WORK TASK: Up to and including the line that contains "doubtful | -0.27 |", write out each line of the material from its first line, exactly.

DATASET RECORDS:
-------
Computed values

| crystal | symmetry | system | functional | remark | formation energy [eV per atom] |
|---|---|---|---|---|---|
| In2NbVO8 | No. 82 | - | SCAN | - | -2.40 |
| Hf5Rh4Zn | No. 123 | - | MACE-MPA-0 (machine-learned potential) | - | -0.74 |
| Hf4ZrSe8Te2 | No. 8 | - | r2SCAN+D3(BJ)-ATM | doubtful: it includes the strain energy of another functional's geometry | -1.44 |
| Ir3Zn7 | No. 12 | - | LDA | doubtful: it includes the strain energy of another functional's geometry | -0.24 |
| MgCdZn2S4 | No. 156 | - | r2SCAN | - | -1.08 |
| Ta3WMo2 | No. 123 | - | GAM | doubtful: it includes the strain energy of another functional's geometry | -0.13 |
| Sc4SiGeO10 | No. 119 | - | MACE-MPA-0 (machine-learned potential) | - | -3.20 |
| Sn2Pt2SSe7 | No. 8 | two-dimensional crystal, layer count 1 | r2SCAN | doubtful: it includes the strain energy of another functional's geometry | -0.44 |
| NbSnS2Se2 | C2/m | sheet, 1 layer | HSE06+D3(BJ) | doubtful: it includes the strain energy of another functional's geometry | -0.56 |
| Ni2CuAl3 | No. 123 | - | PBEsol | - | -0.54 |
| Ag2Cu3 | P4/nmm | - | vdW-DF-cx | doubtful: it includes the strain energy of another functional's geometry | 0.05 |
| Al2In4N4SbP | No. 8 | - | HSE06 | - | -0.17 |
| V3Sn5Ge | C2 | - | PBEsol | - | 0.04 |
| BaIrO4 | No. 15 | - | r2SCAN | - | -1.58 |
| HfMnPd6 | P63/mmc | - | PBEsol | - | -0.52 |
| CaAu2Al | No. 194 | - | HSE06 | doubtful: it includes the strain energy of another functional's geometry | -0.65 |
| V3SiC | No. 62 | - | r2SCAN | - | -0.68 |
| TiRh2Al | No. 139 | - | LDA | doubtful: it includes the strain energy of another functional's geometry | -1.00 |
| Ti4CP2N | P-3m1 | - | r2SCAN | - | -1.37 |
| Zr4Ti4Cu3Ag | I4mm | - | PET-OMat-S (machine-learned potential) | - | -0.05 |
| RbKZnSi | No. 38 | - | SevenNet-0+D3(BJ) (machine-learned potential) | - | 0.00 |
| CuSbS | No. 62 | - | r2SCAN | - | -0.21 |
| Mn2Fe | No. 12 | - | PBEsol | - | -0.07 |
| SrMg2As2 | No. 164 | - | r2SCAN | - | -1.17 |
| Sr4O3 | No. 215 | - | N12 | - | -2.06 |
| ZrRuFeSn | No. 216 | - | vdW-DF-cx | doubtful: it includes the strain energy of another functional's geometry | -0.45 |
| TaPdTe5 | No. 63 | two-dimensional crystal, layer count 1 | r2SCAN+D3(BJ) | - | -0.25 |
| FeCo3Ga2 | P-3m1 | - | HSE06 | doubtful | -0.27 |
| CuZnAs | P63mc | - | SCAN+rVV10 | doubtful: it includes the strain energy of another functional's geometry | -0.06 |
| HfCo2Ga | No. 194 | - | TM | doubtful: it includes the strain energy of another functional's geometry | -0.39 |
| Hf3Ta3W2C8 | P2/m | - | MACE-MPA-0 (machine-learned potential) | - | -0.62 |
| Fe5Co3 | No. 139 | - | r2SCAN | - | -0.19 |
-------
COMPLETED EXERCISE:
Computed values

| crystal | symmetry | system | functional | remark | formation energy [eV per atom] |
|---|---|---|---|---|---|
| In2NbVO8 | No. 82 | - | SCAN | - | -2.40 |
| Hf5Rh4Zn | No. 123 | - | MACE-MPA-0 (machine-learned potential) | - | -0.74 |
| Hf4ZrSe8Te2 | No. 8 | - | r2SCAN+D3(BJ)-ATM | doubtful: it includes the strain energy of another functional's geometry | -1.44 |
| Ir3Zn7 | No. 12 | - | LDA | doubtful: it includes the strain energy of another functional's geometry | -0.24 |
| MgCdZn2S4 | No. 156 | - | r2SCAN | - | -1.08 |
| Ta3WMo2 | No. 123 | - | GAM | doubtful: it includes the strain energy of another functional's geometry | -0.13 |
| Sc4SiGeO10 | No. 119 | - | MACE-MPA-0 (machine-learned potential) | - | -3.20 |
| Sn2Pt2SSe7 | No. 8 | two-dimensional crystal, layer count 1 | r2SCAN | doubtful: it includes the strain energy of another functional's geometry | -0.44 |
| NbSnS2Se2 | C2/m | sheet, 1 layer | HSE06+D3(BJ) | doubtful: it includes the strain energy of another functional's geometry | -0.56 |
| Ni2CuAl3 | No. 123 | - | PBEsol | - | -0.54 |
| Ag2Cu3 | P4/nmm | - | vdW-DF-cx | doubtful: it includes the strain energy of another functional's geometry | 0.05 |
| Al2In4N4SbP | No. 8 | - | HSE06 | - | -0.17 |
| V3Sn5Ge | C2 | - | PBEsol | - | 0.04 |
| BaIrO4 | No. 15 | - | r2SCAN | - | -1.58 |
| HfMnPd6 | P63/mmc | - | PBEsol | - | -0.52 |
| CaAu2Al | No. 194 | - | HSE06 | doubtful: it includes the strain energy of another functional's geometry | -0.65 |
| V3SiC | No. 62 | - | r2SCAN | - | -0.68 |
| TiRh2Al | No. 139 | - | LDA | doubtful: it includes the strain energy of another functional's geometry | -1.00 |
| Ti4CP2N | P-3m1 | - | r2SCAN | - | -1.37 |
| Zr4Ti4Cu3Ag | I4mm | - | PET-OMat-S (machine-learned potential) | - | -0.05 |
| RbKZnSi | No. 38 | - | SevenNet-0+D3(BJ) (machine-learned potential) | - | 0.00 |
| CuSbS | No. 62 | - | r2SCAN | - | -0.21 |
| Mn2Fe | No. 12 | - | PBEsol | - | -0.07 |
| SrMg2As2 | No. 164 | - | r2SCAN | - | -1.17 |
| Sr4O3 | No. 215 | - | N12 | - | -2.06 |
| ZrRuFeSn | No. 216 | - | vdW-DF-cx | doubtful: it includes the strain energy of another functional's geometry | -0.45 |
| TaPdTe5 | No. 63 | two-dimensional crystal, layer count 1 | r2SCAN+D3(BJ) | - | -0.25 |
| FeCo3Ga2 | P-3m1 | - | HSE06 | doubtful | -0.27 |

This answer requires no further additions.